**Work instruction**
Copy out all lines in the data below containing the string "random".

**Dataset entries**
..............................

First-principles data

According to HSE06, the tetragonal polymorph of ZrO2 (P42/nmc) with 6.25% of its cation sites taken by Al and 6.25% by V (zero pressure, one Zr28Al2V2O64 SQS) (remark: not checked against measurements; the tetragonal cell is distorted, and is tetragonal only on average) has a calculated bandgap energy (counting any defect levels) of 4.23 eV.
At the B2GP-PLYP-D3(BJ)//ωB97X-D3(BJ) level, the gas-phase dissociative ionization e⁻ + CoBr3 → CoBr2 + Br⁺ + 2 e⁻ (remark: not checked against measurements) shows a thermochemical threshold at 0 K of 12.97 eV.
At the PBE0-D3(BJ)//ωB97X-D3(BJ) level, the gas-phase ionizing electron–CH3CHF collision yielding F + CH3CH⁺ + 2e with the ion in a rearranged structure (parent molecule: 1-fluoroethyl radical) (remark: not checked against measurements) shows a thermochemical threshold at 0 K of 12.55 eV.
According to scalar-relativistic MP2, an isolated pair of neutral Te and Tl atoms (lowest electronic state found, relative to the separate atoms) (remark: not checked against measurements) has an interaction energy at a separation of 0.9 Å of 577.6 eV, an interaction energy at a separation of 1 Å of 365.7 eV and an interaction energy at a separation of 1.1 Å of 232.8 eV.
At the ωB97M-V//r2SCAN+rVV10 level, an inhibitor layer of acetylacetone (enol) (bound by Hacac + OH* → C5H7O2* + H2O) on amorphous HfO2 film surface with an areal OH density of 6.7/nm² (slab cell with a surface area of 1.19 nm²) (remark: r2SCAN+rVV10 missed its lab check on layers' densities and losses; one patch of a glass that a learned potential made) shows a coverage-dependent reaction energy per added molecule (0 to 0.8 molecules per nm²) of -0.79 eV, a coverage-dependent reaction energy per added molecule (0.8 to 1.7 molecules per nm²) of -0.77 eV, a coverage-dependent reaction energy per added molecule (1.7 to 2.5 molecules per nm²) of -0.81 eV, a coverage-dependent reaction energy per added molecule (2.5 to 3.3 molecules per nm²) of -0.55 eV and a coverage-dependent reaction energy per added molecule (3.3 to 4.2 molecules per nm²) of 0.38 eV.
At the r2SCAN (VASP) level, iridium replacing silver at the intrinsic stacking fault on the (111) plane in Ag [Fm-3m] (remark: this method missed its lab check) shows a Δγ per 1% of sites (dilute random solution estimate) of 2.3 mJ/m².
According to RPBE//rev-vdW-DF2, the reaction of adsorbed H2 with adsorbed Cl to give adsorbed HCl and adsorbed H on the Si-terminated (110) surface of Mo3Si (remark: not checked against measurements) has a reaction energy for separately adsorbed reactants and products of 1.02 eV.
At the r²SCAN level, an O atom (bonded to 2 In and 1 Ga; 2.10 Å from the defect) at interstitial H (charge -1; as a hydroxyl; nearest metals Ga at 2.7 Å, In at 2.8 Å, In at 2.8 Å, Zn at 2.9 Å and In at 2.9 Å) in amorphous-phase InGaZnO4 (remark: not checked against measurements; a learned potential made the glass; it may ionize in a larger cell; metals trap two of the electrons, and in HSE06 such forms are almost never as stable as charge +1; without the cell's charged background, about 0.2 eV higher per unit of positive charge; with the core hole its sign may differ) shows an initial-state O 1s binding energy relative to the average for oxygen in the defect-free film of -0.44 eV and an initial-state ΔBE(O 1s) vs. the same atom without the defect of -0.28 eV.
At the PBEsol level, perovskite-phase SrTiO3 with Ba occupying 5 of the Sr sites in 8 formula units (Cm (No. 8), single SQS cell at zero stress, a ≤ b ≤ c in the pseudocubic setting) (remark: the same calculation in PBEsol on the r2SCAN+rVV10 structure missed its lab check) shows an optical dielectric constant along the a axis of 6.10, an electronic dielectric constant ε∞ along b of 6.09 and a high-frequency relative permittivity parallel to the c axis of 6.09.
According to ωB97M(2)//PBE0-D3(BJ), the gas-phase reaction Ni(EtCp)2 → NiH(EtCp) + cyclo[C(CHCH3)CHCHCHCH] (remark: not checked against measurements) has a ΔrH(298 K) of 296.8 kJ mol⁻¹.
At the RPBE//rev-vdW-DF2 level, scission of surface-bound CH3C(N)NC into surface-bound CH3CN and CN on Ir(111) (remark: not checked against measurements) shows a reaction energy for separately adsorbed reactants and products of 0.48 eV.
At the r²SCAN level, Ca1 In4 Ni1 [Cmcm] (r2SCAN-relaxed structure, a < c < b) shows a G/A (ballistic) across (111) of 0.520 ×10¹⁵ S/m².
At the r2SCAN+rVV10 level, the reaction SiH3(g) + H* → SiH4(g) (abstraction by a radical) at a surface Si atom at a step's edge on H-saturated 4H-SiC(000-1) with single-bilayer steps (lateral cell area of 2.62 nm²) (remark: this method missed its lab check on barriers; a barrierless path may exist) shows an activation barrier relative to the adsorbed state of 0.15 eV, an ETS − E(separated reactants) of -0.06 eV, a barrier for the back reaction of the adsorbed products of 0.22 eV and an overall reaction barrier, maximum energy rise from any state to a subsequent state, including product desorption of 0.19 eV.
At the HSE06 level, interstitial-type H defect near the boundary of non-crystalline Al2O3 on non-crystalline In3GaZn2O8 (depth of 5.8 Å in amorphous Al2O3 from interface 1, 1 O neighbor(s) in charge state +1, 2 Al neighbor(s) in charge state -1) (remark: one site in one model; one charge is only metastable; its depth differs with its charge; this method missed its lab check; includes rebonding) shows a ΔQ (+1/0) of 6.7 amu^½ Å.
At the RPBE//PBE0-D3(BJ) level, the gas-phase reaction RhO2 → Rh + O2 (remark: the same calculation in ωB97M-V missed its lab check on main-group barriers; the saddle lies below the separated products) shows a ΔH‡(298 K), single step of 324.2 kJ mol⁻¹.
At the ωB97M-V/SMD//B3LYP-D4 with no outer waters level, the aqueous conversion of [InCl4(H2O)2]⁻ (distorted octahedral, singlet) to [InCl4(H2O)]⁻ (trigonal bipyramidal, singlet) (mass-balanced with liquid-phase water) (remark: not checked against measurements) shows a standard free energy change ΔG° at 25 °C of -2.1 kJ mol⁻¹.
At the RPBE//r2SCAN+rVV10 level, the reaction Ge2H6(g) → GeH3* + GeH3* (dissociative adsorption) at the two atoms of the upper terrace's last dimer (bare Si and bare Si) on otherwise H-covered Si(001)-2×1 with rebonded SB steps (4.73 nm² cell) (remark: r2SCAN+rVV10 missed its lab check on barriers; other bonds change too; the product isn't quite the equation's) shows an activation energy of the reverse reaction of 1.19 eV.
According to harmonic transition-state theory on r2SCAN+rVV10//rev-vdW-DF2, N(CH3)2 ligand dissociation on Al/Sc-terminated Al3Sc(111) (Al(N(CH3)2)I* → AlI* + N(CH3)2*) (remark: the same calculation in rev-vdW-DF2 missed its lab check on barriers) has a log10 of the forward rate constant in s⁻¹ at 200 °C of 5.7, a log10 of the forward rate constant in s⁻¹ at 300 °C of 7.1, a log10 of the forward rate constant in s⁻¹ at 400 °C of 8.0 and a log10 kb (s⁻¹ per site, unit coverages) at 300 °C of 9.4.
At the ωB97X-D3(BJ) level, gaseous In(NHMe)⁻ (doublet, anion of: (methylamido)indium) (remark: more diffuse functions might bind the anion more) shows a vibrational zero-point energy of 1.406 eV, a lowest harmonic vibrational wavenumber of 113 cm-1 and an ω_max (harmonic) of 3574 cm-1.
At the RPBE//rev-vdW-DF2 level, the reaction cyclo[CH(SiI)CHCHCHCH]* → cyclo[CH(Si)CHCHCHCH]* + I* on Si-terminated TiSi(210) (axes b < c < a) shows an intrinsic activation energy of the surface step, from the adsorbed reactant of 1.16 eV.
According to ωB97M-V//ωB97X-D3(BJ) (ωB97X-V for some structures), the gas-phase formation of RuO(CH3)F3 and Al(CH3)2F from RuOF4 and Al(CH3)3 via ligand exchange (remark: not checked against measurements) has an enthalpy of activation at 298 K (singlet pathway, from separated reactants) of -27.9 kJ mol⁻¹.
According to dielectric-dependent r2SCAN hybrid on r2SCAN geometries, S_As at the Ga core of the 90° Shockley partial dislocation in As1 Ga1 [F-43m] (Burgers vector 1/6⟨112⟩, line along ⟨110⟩, glide plane (111), core structure: glide set, with the double-period reconstruction, one defect per 16.0 Å of line) (remark: the same calculation in r2SCAN missed its lab check in Si; includes the potential of a charged line, which depends on the cell) has a segregation energy to the dislocation for charge state +1, sign chosen so that positive means attraction of 0.62 eV.
At the harmonic transition-state theory on optB88-vdW//rev-vdW-DF2 level, the reaction NH3* + I* → NH2* + HI* on N/Ti-terminated TiN(100) (remark: the same calculation in rev-vdW-DF2 missed its lab check on barriers; a lower minimum lies just before the saddle) shows a log₁₀(k1/s⁻¹), forward step, per site with θ = 1 for each adsorbed reactant, T = 200 °C of -6.2, a log₁₀(k1/s⁻¹), forward step, per site with θ = 1 for each adsorbed reactant, T = 300 °C of -2.8 and a log₁₀(k1/s⁻¹), forward step, per site with θ = 1 for each adsorbed reactant, T = 400 °C of -0.4.
According to optB88-vdW//rev-vdW-DF2, the reaction RuO4(g) → Ru(s) + 2 O2(g) (remark: this method missed its lab check, putting depositions too far uphill) has a ΔE_elec of reaction of 3.45 eV, a Gibbs free energy change at 200 °C for gaseous reactants and products each at 1 bar of 2.67 eV, a Gibbs free energy change at 300 °C for gaseous reactants and products each at 1 bar of 2.51 eV and a Gibbs free energy change at 400 °C for gaseous reactants and products each at 1 bar of 2.35 eV.
According to PBEsol, O-deficient orthorhombic Pca2_1 ZrO2 with uncompensated vacancies on 1.56% of the O sites ((111) film, ε_biaxial = -2%, Zr32O63 per cell, monodomain, long axis ∥ x_1, P (vs. fluorite) along +x_3) (remark: not checked against measurements) has a piezoelectric coefficient e33 of -2.29 C m⁻², a piezoelectric coefficient e31 of -1.14 C m⁻², a piezoelectric coefficient e32 of -1.93 C m⁻², a piezoelectric coefficient e15 of -0.14 C m⁻² and a piezoelectric coefficient e24 of 0.80 C m⁻².
At the r2SCAN+rVV10 level, polar orthorhombic (Pca21) HfO2 with Gd on 6.25% of the cation sites and compensating vacancies on 1.56% of the O sites ((111) film, in-plane biaxial strain 0%, a single quasi-random Hf30Gd2O63 configuration) shows an effective coordination number (ECN) of Gd of 6.4, an average bond length of Gd of 2.291 Å, an effective coordination number (ECN) of Hf of 6.7, an average bond length of Hf of 2.129 Å, an effective coordination number (ECN) of O of 3.4 and an average bond length of O of 2.134 Å.
At the ωB97X-D3(BJ) level, gaseous LaCl2Br⁺ (doublet, cation of: bromodichlorolanthanum) shows a shortest center-to-ligand La-Cl distance of 2.496 Å, a longest La(center)–Cl(ligand) distance of 2.627 Å, a La–Br distance of 2.823 Å, a smallest bromine–lanthanum–chlorine angle of 61 degrees, a largest Br–La–Cl bond angle of 109 degrees and a Cl–La–Cl angle of 111 degrees.
According to PBEsol on rescaled r2SCAN geometries, an extra O atom in amorphous Ta50N32O18 (in one cell, at the most stable site, with nearby atoms Ta 1.95, Ta 2.05, Ta 2.19, Ta 2.44 Å away, without zero-point energy) (remark: not checked against measurements; a learned potential made the glass) has an energy change per atom on dissolving from triplet O2 gas into the most stable site of -3.69 eV.
At the r²SCAN level, Mo1 Si2 [I4/mmm] (C11b-type, under equal biaxial tensile strains in (110), zero stress normal to the plane) (remark: past the first instability in r2SCAN) shows a relative volume change at 10% biaxial strain of 17.4 %, a relative volume change at 12% biaxial strain of 21.0 %, a relative volume change at 14% biaxial strain of 24.5 %, a relative volume change at 16% biaxial strain of 27.8 % and a relative volume change at 18% biaxial strain of 30.8 %.
According to PBE0-D3(BJ)//ωB97X-D3(BJ), dissociative electron attachment to gas-phase ZrCl3Br yielding ZrCl2Br⁻ + Cl (remark: not checked against measurements; a ground state's spin is unsure) has a thermochemical threshold at 0 K of 3.52 eV.
According to HSE06, Ga on As's site near the interface of pseudomorphic Al0.25Ga0.75As on GaAs(001) (4.9 Å into the Al0.25Ga0.75As from interface 1, at a site bonded to 1 Al + 3 Ga, Fermi level at the VBM of GaAs, against α-Ga and grey As) (remark: one site in one model; a hybrid's energy for a metal is a doubtful reference; not checked against measurements) has an E_f (q = +1) of 2.91 eV, an E_f (q = 0) of 2.91 eV, an E_f (q = -1) of 3.30 eV and an E_f (q = -2) of 4.05 eV.
According to CCSD(T)//ωB97X-D3(BJ), the gas-phase ion-pair formation e⁻ + EtCOMe → CH3CHC(O)CH3⁺ (rearranged) + H⁻ + e⁻ (parent molecule: 2-butanone) (remark: not checked against measurements) has a thermochemical threshold at 0 K of 10.11 eV.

..............................

**Result**
At the r2SCAN (VASP) level, iridium replacing silver at the intrinsic stacking fault on the (111) plane in Ag [Fm-3m] (remark: this method missed its lab check) shows a Δγ per 1% of sites (dilute random solution estimate) of 2.3 mJ/m².
At the r2SCAN+rVV10 level, polar orthorhombic (Pca21) HfO2 with Gd on 6.25% of the cation sites and compensating vacancies on 1.56% of the O sites ((111) film, in-plane biaxial strain 0%, a single quasi-random Hf30Gd2O63 configuration) shows an effective coordination number (ECN) of Gd of 6.4, an average bond length of Gd of 2.291 Å, an effective coordination number (ECN) of Hf of 6.7, an average bond length of Hf of 2.129 Å, an effective coordination number (ECN) of O of 3.4 and an average bond length of O of 2.134 Å.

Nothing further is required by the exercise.